▶ EXERCISE REQUIREMENTS: Which lines run from the one containing "Zn 0 6.126 7.663" through the end of the material? Reproduce them exactly.

DATA EXTRACTS Block Start

Relaxed surfaces of Zn2Ni2GaAu3 (P4/mmm)

Miller indices refer to the conventional cell with roughly a = 4.1 Å, c = 26.7 Å. A slab's termination, or an adsorbate's site, needn't be the most stable one. Unless it was free, the lattice is the bulk crystal's, which may come from another functional.

A (001) slab (12 Au, 4 Ga, 8 Ni and 8 Zn atoms), relaxed in r2SCAN with the first 18 atoms held:
32
Lattice="4.084 0 0 0 4.084 0 0 0 39.3034" pbc="T T F"
Au 0 0 5.911
Au 2.042 2.042 5.911
Zn 2.042 0 7.663
Zn 0 2.042 7.663
Ni 0 0 9.188
Ni 2.042 2.042 9.185
Ga 2.042 0 10.53
Ga 0 2.042 10.53
Ni 0 0 11.921
Ni 2.042 2.042 11.923
Zn 2.042 0 13.355
Zn 0 2.042 13.355
Ni 0 0 14.788
Ni 2.042 2.042 14.786
Ga 2.042 0 16.179
Ga 0 2.042 16.179
Ni 0 0 17.541
Ni 2.042 2.042 17.538
Zn 2.042 0 19.021
Zn 0 2.042 19.021
Au 0 0 20.772
Au 2.042 2.042 20.837
Au 2.042 0 22.979
Au 0 2.042 22.979
Zn 0 0 24.92
Au 2.042 2.042 24.968
Au 2.042 0 26.962
Au 0 2.042 26.962
Au 2.042 2.042 28.932
Zn 0 0 29.06
Au 2.042 0 30.911
Au 0 2.042 30.911

A (001) slab with H added as an adsorbate (48 Au, 16 Ga, 1 H, 32 Ni and 32 Zn atoms), relaxed in r2SCAN with the first 72 atoms held:
129
Lattice="8.1679 0 0 0 8.1679 0 0 0 39.3034" pbc="T T F"
Au 0 0 5.911
Au 4.084 0 5.911
Au 2.042 2.042 5.911
Au 6.126 2.042 5.911
Au 0 4.084 5.911
Au 4.084 4.084 5.911
Au 2.042 6.126 5.911
Au 6.126 6.126 5.911
Zn 2.042 0 7.663
Zn 6.126 0 7.663
Zn 0 2.042 7.663
Zn 4.084 2.042 7.663
Zn 2.042 4.084 7.663
Zn 6.126 4.084 7.663
Zn 0 6.126 7.663
Zn 4.084 6.126 7.663
Ni 0 0 9.188
Ni 4.084 0 9.188
Ni 2.042 2.042 9.185
Ni 6.126 2.042 9.185
Ni 0 4.084 9.188
Ni 4.084 4.084 9.188
Ni 2.042 6.126 9.185
Ni 6.126 6.126 9.185
Ga 2.042 0 10.53
Ga 6.126 0 10.53
Ga 0 2.042 10.53
Ga 4.084 2.042 10.53
Ga 2.042 4.084 10.53
Ga 6.126 4.084 10.53
Ga 0 6.126 10.53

DATA EXTRACTS Block End

▶ TASK SOLUTION:
Zn 0 6.126 7.663
Zn 4.084 6.126 7.663
Ni 0 0 9.188
Ni 4.084 0 9.188
Ni 2.042 2.042 9.185
Ni 6.126 2.042 9.185
Ni 0 4.084 9.188
Ni 4.084 4.084 9.188
Ni 2.042 6.126 9.185
Ni 6.126 6.126 9.185
Ga 2.042 0 10.53
Ga 6.126 0 10.53
Ga 0 2.042 10.53
Ga 4.084 2.042 10.53
Ga 2.042 4.084 10.53
Ga 6.126 4.084 10.53
Ga 0 6.126 10.53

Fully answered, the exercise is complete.